**About this task:** Set down the entries once more, exactly as they are written.

Saved data entries:

crystal	space group	case	theory	remark	theoretical electronic band gap [eV]
Sc4IrCoNi2 (11-20) surface	R-3m, rhombohedral	4.4-Å-thick slab	HSE06	-	0.00
Ge2Si3	C2/c	(001) surface, 9.3 Å film, hydrogen-capped	HSE06	-	2.01
LaPdGeP	P4/nmm, tetragonal	-	HSE12s	-	0.00
Ba2Pt	-	(11-20) slab, approx. thickness 9 Å, Cu instead of the outermost Pt	r2SCAN	-	0.00
Sr2CaGa2Ge2	Immm	(010) surface, 9.2 Å film	PBEsol	-	0.00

**Solution to the problem:**
crystal	space group	case	theory	remark	theoretical electronic band gap [eV]
Sc4IrCoNi2 (11-20) surface	R-3m, rhombohedral	4.4-Å-thick slab	HSE06	-	0.00
Ge2Si3	C2/c	(001) surface, 9.3 Å film, hydrogen-capped	HSE06	-	2.01
LaPdGeP	P4/nmm, tetragonal	-	HSE12s	-	0.00
Ba2Pt	-	(11-20) slab, approx. thickness 9 Å, Cu instead of the outermost Pt	r2SCAN	-	0.00
Sr2CaGa2Ge2	Immm	(010) surface, 9.2 Å film	PBEsol	-	0.00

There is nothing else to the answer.